Description of the task – The output must be the data, printed exactly as written.

Stored data entries:
===============

Learned estimates of DFT results for possibly hypothetical materials:

LaIrPdGe2 (space group R-3) by ML-r2SCAN meta-GGA -> ρ_0 × λ 20 ×10⁻¹⁶ Ω m²
LaMgAgAl (space group F-43m) by ML-r2SCAN meta-GGA -> ρ_0 × λ 17 ×10⁻¹⁶ Ω m²
LaRu4Be4 (space group No. 142) by ML-r2SCAN meta-GGA -> ρ_0 × λ 15 ×10⁻¹⁶ Ω m²
BaPdAuSn2 (space group No. 129) by ML-r2SCAN meta-GGA -> ρ_0 × λ 16 ×10⁻¹⁶ Ω m²
ordered Hf1.5Ti0.5Ir (space group No. 99) by ML-r2SCAN meta-GGA -> ρ_0 × λ 15 ×10⁻¹⁶ Ω m²
FeCoSn2 (space group No. 10) by ML-r2SCAN meta-GGA -> ρ_0 × λ 20 ×10⁻¹⁶ Ω m²
Ba2Zn3InGa4 (space group No. 115) by ML-r2SCAN meta-GGA -> ρ_0 × λ 16 ×10⁻¹⁶ Ω m²
Y4SbPSe2 (space group No. 10) by ML-r²SCAN+rVV10 -> ρ_0 × λ 21 ×10⁻¹⁶ Ω m²
Nb2VIrN (space group No. 123) by ML-r2SCAN meta-GGA -> ρ_0 × λ 12 ×10⁻¹⁶ Ω m²
Ca3CrGa3Ge2 (space group No. 58) by ML-r2SCAN meta-GGA -> ρ_0 × λ 37 ×10⁻¹⁶ Ω m²
PdPtCuAl (space group No. 216) by ML-r2SCAN meta-GGA -> ρ_0 × λ 9 ×10⁻¹⁶ Ω m²
BaZnGe (space group Pnma) by ML-r2SCAN meta-GGA -> ρ_0 × λ 96 ×10⁻¹⁶ Ω m²
MnV3Ga2 (space group C2/m) by ML-r2SCAN meta-GGA -> ρ_0 × λ 28 ×10⁻¹⁶ Ω m²
CeCuCd (space group No. 189) by ML-r2SCAN meta-GGA -> ρ_0 × λ 17 ×10⁻¹⁶ Ω m²
Y2CoNiN (space group No. 123) by ML-r2SCAN meta-GGA -> ρ_0 × λ 26 ×10⁻¹⁶ Ω m²
SmRu2Si2 (space group No. 139) by ML-r2SCAN meta-GGA -> ρ_0 × λ 14 ×10⁻¹⁶ Ω m²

===============

Task answer –
Learned estimates of DFT results for possibly hypothetical materials:

LaIrPdGe2 (space group R-3) by ML-r2SCAN meta-GGA -> ρ_0 × λ 20 ×10⁻¹⁶ Ω m²
LaMgAgAl (space group F-43m) by ML-r2SCAN meta-GGA -> ρ_0 × λ 17 ×10⁻¹⁶ Ω m²
LaRu4Be4 (space group No. 142) by ML-r2SCAN meta-GGA -> ρ_0 × λ 15 ×10⁻¹⁶ Ω m²
BaPdAuSn2 (space group No. 129) by ML-r2SCAN meta-GGA -> ρ_0 × λ 16 ×10⁻¹⁶ Ω m²
ordered Hf1.5Ti0.5Ir (space group No. 99) by ML-r2SCAN meta-GGA -> ρ_0 × λ 15 ×10⁻¹⁶ Ω m²
FeCoSn2 (space group No. 10) by ML-r2SCAN meta-GGA -> ρ_0 × λ 20 ×10⁻¹⁶ Ω m²
Ba2Zn3InGa4 (space group No. 115) by ML-r2SCAN meta-GGA -> ρ_0 × λ 16 ×10⁻¹⁶ Ω m²
Y4SbPSe2 (space group No. 10) by ML-r²SCAN+rVV10 -> ρ_0 × λ 21 ×10⁻¹⁶ Ω m²
Nb2VIrN (space group No. 123) by ML-r2SCAN meta-GGA -> ρ_0 × λ 12 ×10⁻¹⁶ Ω m²
Ca3CrGa3Ge2 (space group No. 58) by ML-r2SCAN meta-GGA -> ρ_0 × λ 37 ×10⁻¹⁶ Ω m²
PdPtCuAl (space group No. 216) by ML-r2SCAN meta-GGA -> ρ_0 × λ 9 ×10⁻¹⁶ Ω m²
BaZnGe (space group Pnma) by ML-r2SCAN meta-GGA -> ρ_0 × λ 96 ×10⁻¹⁶ Ω m²
MnV3Ga2 (space group C2/m) by ML-r2SCAN meta-GGA -> ρ_0 × λ 28 ×10⁻¹⁶ Ω m²
CeCuCd (space group No. 189) by ML-r2SCAN meta-GGA -> ρ_0 × λ 17 ×10⁻¹⁶ Ω m²
Y2CoNiN (space group No. 123) by ML-r2SCAN meta-GGA -> ρ_0 × λ 26 ×10⁻¹⁶ Ω m²
SmRu2Si2 (space group No. 139) by ML-r2SCAN meta-GGA -> ρ_0 × λ 14 ×10⁻¹⁶ Ω m²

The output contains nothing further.